▸ WHAT THE EXERCISE ASKS:
Please write out the data below once more, exactly as it stands.

Data records:
--------------------

{"formula": "SrCa5O6", "sg": "C2/m", "case": "Li_Sr center", "xc": "ML-r²SCAN with HSE06 band edges", "remark": "further charges may be stable", "transition level above valence band (0/-1) [eV]": 0.87}
{"formula": "Na10In2Br3Cl9", "sg": "C222_1", "case": "Zn_In center", "xc": "ML-DD-RSH-CAM", "remark": "further charges may be stable", "transition level above valence band (0/-1) [eV]": 3.33}
{"formula": "triclinic dimagnesium diborate", "case": "C_O center", "xc": "ML-DFT-HSE06", "remark": "further charges may be stable", "transition level above valence band (0/-1) [eV]": 3.01}
{"formula": "Mg6Se5S", "sg": "C2/m", "case": "Li on Mg's site", "xc": "ML-r²SCAN with HSE06 band edges", "remark": "further charges may be stable", "transition level above valence band (0/-1) [eV]": 0.16}
{"formula": "GeAs2S", "sg": "Pmn2_1", "case": "Ge_i center", "xc": "ML-DFT-HSE06", "remark": "further charges may be stable", "transition level above valence band (0/-1) [eV]": 0.84}
{"formula": "Tl7TeSe17O30", "sg": "Cc", "case": "Cl on O's site", "xc": "ML-DFT-HSE06", "remark": "further charges may be stable", "transition level above valence band (0/-1) [eV]": 0.97}
{"formula": "AgPCeGaTe4", "sg": "I-4", "case": "V_P center", "xc": "ML-DFT-HSE06", "remark": "further charges may be stable", "transition level above valence band (0/-1) [eV]": 0.44}
{"formula": "Sr9Ca17PbO27", "sg": "R3m", "case": "Sr_Ca center", "xc": "ML-DFT-HSE06", "remark": "further charges may be stable", "transition level above valence band (0/-1) [eV]": 3.71}
{"formula": "BaAu2GeS4", "sg": "Pban", "case": "V_Au center", "xc": "ML-r²SCAN+rVV10 with HSE06 band edges", "remark": "further charges may be stable", "transition level above valence band (0/-1) [eV]": 0.20}
{"formula": "Cu2HgGeSeS3", "sg": "Cm", "case": "Cl on Se's site", "xc": "ML-DD-RSH-CAM", "remark": "further charges may be stable", "transition level above valence band (0/-1) [eV]": 1.47}
{"formula": "WMoSe2S2", "sg": "P-6m2", "case": "Nb_W center", "xc": "ML-DFT-HSE06", "remark": "further charges may be stable", "transition level above valence band (0/-1) [eV]": 0.06}
{"formula": "Ca8B5N10I", "sg": "Imma", "case": "C_N center", "xc": "ML-r²SCAN with HSE06 band edges", "remark": "further charges may be stable", "transition level above valence band (0/-1) [eV]": 1.65}
{"formula": "Ba2Nd2ZnGe2Sb2O15", "sg": "P-4m2", "case": "Ag_Zn center", "xc": "ML-DFT-HSE06", "remark": "further charges may be stable; 4f levels left out", "transition level above valence band (0/-1) [eV]": 1.70}
{"formula": "CsAu2F7", "sg": "C2/c", "case": "Al_F center", "xc": "ML-r²SCAN with HSE06 band edges", "remark": "further charges may be stable", "transition level above valence band (0/-1) [eV]": 3.19}
{"formula": "TeSe3O", "sg": "P2_1/m", "case": "Se_Te center", "xc": "ML-r²SCAN+rVV10 with HSE06 band edges", "remark": "further charges may be stable", "transition level above valence band (0/-1) [eV]": 1.07}
{"formula": "sodium orthogermanate", "sg": "P-1", "case": "N_O center", "xc": "ML-r²SCAN with HSE06 band edges", "remark": "further charges may be stable", "transition level above valence band (0/-1) [eV]": 3.22}
{"formula": "Mg3CrTa3N8", "sg": "R-3m", "case": "Ni on N's site", "xc": "ML-r²SCAN with HSE06 band edges", "remark": "further charges may be stable", "transition level above valence band (0/-1) [eV]": 1.21}
{"formula": "AgMg2GaTe4", "sg": "I-42m", "case": "Mg_Ga center", "xc": "ML-r²SCAN+rVV10 with HSE06 band edges", "remark": "further charges may be stable", "transition level above valence band (0/-1) [eV]": 0.18}
{"formula": "stillwellite-type LaSiBO5", "sg": "P3_1", "case": "F_O center", "xc": "ML-r²SCAN with HSE06 band edges", "remark": "further charges may be stable", "transition level above valence band (0/-1) [eV]": 5.65}
{"formula": "Sr6ZrO8", "sg": "Fm-3m", "case": "Nb on Zr's site", "xc": "ML-r²SCAN with HSE06 band edges", "remark": "further charges may be stable", "transition level above valence band (0/-1) [eV]": 5.01}
{"formula": "GeS2", "sg": "Fdd2", "case": "Sc on Ge's site", "xc": "ML-r²SCAN+rVV10 with HSE06 band edges", "remark": "further charges may be stable", "transition level above valence band (0/-1) [eV]": 1.14}
{"formula": "Ba2BiSbO6", "sg": "R-3", "case": "C on O's site", "xc": "ML-DFT-HSE06", "remark": "further charges may be stable", "transition level above valence band (0/-1) [eV]": 1.48}
{"formula": "antifluorite dimagnesium plumbide", "case": "V_Pb center", "xc": "ML-r²SCAN with HSE06 band edges", "remark": "further charges may be stable", "transition level above valence band (0/-1) [eV]": 0.26}
{"formula": "ZnZrNb2O8", "sg": "P2", "case": "Al_Zr center", "xc": "ML-DFT-HSE06", "remark": "further charges may be stable", "transition level above valence band (0/-1) [eV]": 0.93}
{"formula": "ScSbSe3", "sg": "R3m", "case": "C_Sb center", "xc": "ML-r²SCAN+rVV10 with HSE06 band edges", "remark": "further charges may be stable", "transition level above valence band (0/-1) [eV]": 0.00}
{"formula": "Sr2Bi2O5", "sg": "P2_1/m", "case": "Pb_Bi center", "xc": "ML-DFT-HSE06", "remark": "further charges may be stable", "transition level above valence band (0/-1) [eV]": 1.17}
{"formula": "Sr2Ca4Ge3O12", "sg": "Imm2", "case": "Ni on O's site", "xc": "ML-r²SCAN with HSE06 band edges", "remark": "further charges may be stable", "transition level above valence band (0/-1) [eV]": 3.46}
{"formula": "BiTeO4", "sg": "C2", "case": "P_O center", "xc": "ML-r²SCAN with HSE06 band edges", "remark": "further charges may be stable", "transition level above valence band (0/-1) [eV]": 2.23}
{"formula": "Zr3TiO8", "sg": "P-43m", "case": "Nb_Zr center", "xc": "ML-r²SCAN with HSE06 band edges", "remark": "further charges may be stable", "transition level above valence band (0/-1) [eV]": 4.39}
{"formula": "GeSi4C5", "sg": "I-4", "case": "V_C center", "xc": "ML-DFT-HSE06", "remark": "further charges may be stable", "transition level above valence band (0/-1) [eV]": 2.60}
{"formula": "strontium selenate", "sg": "Pnma", "case": "Li_Sr center", "xc": "ML-r²SCAN with HSE06 band edges", "remark": "further charges may be stable", "transition level above valence band (0/-1) [eV]": 1.72}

--------------------

▸ OUTPUT OF THE EXERCISE:
{"formula": "SrCa5O6", "sg": "C2/m", "case": "Li_Sr center", "xc": "ML-r²SCAN with HSE06 band edges", "remark": "further charges may be stable", "transition level above valence band (0/-1) [eV]": 0.87}
{"formula": "Na10In2Br3Cl9", "sg": "C222_1", "case": "Zn_In center", "xc": "ML-DD-RSH-CAM", "remark": "further charges may be stable", "transition level above valence band (0/-1) [eV]": 3.33}
{"formula": "triclinic dimagnesium diborate", "case": "C_O center", "xc": "ML-DFT-HSE06", "remark": "further charges may be stable", "transition level above valence band (0/-1) [eV]": 3.01}
{"formula": "Mg6Se5S", "sg": "C2/m", "case": "Li on Mg's site", "xc": "ML-r²SCAN with HSE06 band edges", "remark": "further charges may be stable", "transition level above valence band (0/-1) [eV]": 0.16}
{"formula": "GeAs2S", "sg": "Pmn2_1", "case": "Ge_i center", "xc": "ML-DFT-HSE06", "remark": "further charges may be stable", "transition level above valence band (0/-1) [eV]": 0.84}
{"formula": "Tl7TeSe17O30", "sg": "Cc", "case": "Cl on O's site", "xc": "ML-DFT-HSE06", "remark": "further charges may be stable", "transition level above valence band (0/-1) [eV]": 0.97}
{"formula": "AgPCeGaTe4", "sg": "I-4", "case": "V_P center", "xc": "ML-DFT-HSE06", "remark": "further charges may be stable", "transition level above valence band (0/-1) [eV]": 0.44}
{"formula": "Sr9Ca17PbO27", "sg": "R3m", "case": "Sr_Ca center", "xc": "ML-DFT-HSE06", "remark": "further charges may be stable", "transition level above valence band (0/-1) [eV]": 3.71}
{"formula": "BaAu2GeS4", "sg": "Pban", "case": "V_Au center", "xc": "ML-r²SCAN+rVV10 with HSE06 band edges", "remark": "further charges may be stable", "transition level above valence band (0/-1) [eV]": 0.20}
{"formula": "Cu2HgGeSeS3", "sg": "Cm", "case": "Cl on Se's site", "xc": "ML-DD-RSH-CAM", "remark": "further charges may be stable", "transition level above valence band (0/-1) [eV]": 1.47}
{"formula": "WMoSe2S2", "sg": "P-6m2", "case": "Nb_W center", "xc": "ML-DFT-HSE06", "remark": "further charges may be stable", "transition level above valence band (0/-1) [eV]": 0.06}
{"formula": "Ca8B5N10I", "sg": "Imma", "case": "C_N center", "xc": "ML-r²SCAN with HSE06 band edges", "remark": "further charges may be stable", "transition level above valence band (0/-1) [eV]": 1.65}
{"formula": "Ba2Nd2ZnGe2Sb2O15", "sg": "P-4m2", "case": "Ag_Zn center", "xc": "ML-DFT-HSE06", "remark": "further charges may be stable; 4f levels left out", "transition level above valence band (0/-1) [eV]": 1.70}
{"formula": "CsAu2F7", "sg": "C2/c", "case": "Al_F center", "xc": "ML-r²SCAN with HSE06 band edges", "remark": "further charges may be stable", "transition level above valence band (0/-1) [eV]": 3.19}
{"formula": "TeSe3O", "sg": "P2_1/m", "case": "Se_Te center", "xc": "ML-r²SCAN+rVV10 with HSE06 band edges", "remark": "further charges may be stable", "transition level above valence band (0/-1) [eV]": 1.07}
{"formula": "sodium orthogermanate", "sg": "P-1", "case": "N_O center", "xc": "ML-r²SCAN with HSE06 band edges", "remark": "further charges may be stable", "transition level above valence band (0/-1) [eV]": 3.22}
{"formula": "Mg3CrTa3N8", "sg": "R-3m", "case": "Ni on N's site", "xc": "ML-r²SCAN with HSE06 band edges", "remark": "further charges may be stable", "transition level above valence band (0/-1) [eV]": 1.21}
{"formula": "AgMg2GaTe4", "sg": "I-42m", "case": "Mg_Ga center", "xc": "ML-r²SCAN+rVV10 with HSE06 band edges", "remark": "further charges may be stable", "transition level above valence band (0/-1) [eV]": 0.18}
{"formula": "stillwellite-type LaSiBO5", "sg": "P3_1", "case": "F_O center", "xc": "ML-r²SCAN with HSE06 band edges", "remark": "further charges may be stable", "transition level above valence band (0/-1) [eV]": 5.65}
{"formula": "Sr6ZrO8", "sg": "Fm-3m", "case": "Nb on Zr's site", "xc": "ML-r²SCAN with HSE06 band edges", "remark": "further charges may be stable", "transition level above valence band (0/-1) [eV]": 5.01}
{"formula": "GeS2", "sg": "Fdd2", "case": "Sc on Ge's site", "xc": "ML-r²SCAN+rVV10 with HSE06 band edges", "remark": "further charges may be stable", "transition level above valence band (0/-1) [eV]": 1.14}
{"formula": "Ba2BiSbO6", "sg": "R-3", "case": "C on O's site", "xc": "ML-DFT-HSE06", "remark": "further charges may be stable", "transition level above valence band (0/-1) [eV]": 1.48}
{"formula": "antifluorite dimagnesium plumbide", "case": "V_Pb center", "xc": "ML-r²SCAN with HSE06 band edges", "remark": "further charges may be stable", "transition level above valence band (0/-1) [eV]": 0.26}
{"formula": "ZnZrNb2O8", "sg": "P2", "case": "Al_Zr center", "xc": "ML-DFT-HSE06", "remark": "further charges may be stable", "transition level above valence band (0/-1) [eV]": 0.93}
{"formula": "ScSbSe3", "sg": "R3m", "case": "C_Sb center", "xc": "ML-r²SCAN+rVV10 with HSE06 band edges", "remark": "further charges may be stable", "transition level above valence band (0/-1) [eV]": 0.00}
{"formula": "Sr2Bi2O5", "sg": "P2_1/m", "case": "Pb_Bi center", "xc": "ML-DFT-HSE06", "remark": "further charges may be stable", "transition level above valence band (0/-1) [eV]": 1.17}
{"formula": "Sr2Ca4Ge3O12", "sg": "Imm2", "case": "Ni on O's site", "xc": "ML-r²SCAN with HSE06 band edges", "remark": "further charges may be stable", "transition level above valence band (0/-1) [eV]": 3.46}
{"formula": "BiTeO4", "sg": "C2", "case": "P_O center", "xc": "ML-r²SCAN with HSE06 band edges", "remark": "further charges may be stable", "transition level above valence band (0/-1) [eV]": 2.23}
{"formula": "Zr3TiO8", "sg": "P-43m", "case": "Nb_Zr center", "xc": "ML-r²SCAN with HSE06 band edges", "remark": "further charges may be stable", "transition level above valence band (0/-1) [eV]": 4.39}
{"formula": "GeSi4C5", "sg": "I-4", "case": "V_C center", "xc": "ML-DFT-HSE06", "remark": "further charges may be stable", "transition level above valence band (0/-1) [eV]": 2.60}
{"formula": "strontium selenate", "sg": "Pnma", "case": "Li_Sr center", "xc": "ML-r²SCAN with HSE06 band edges", "remark": "further charges may be stable", "transition level above valence band (0/-1) [eV]": 1.72}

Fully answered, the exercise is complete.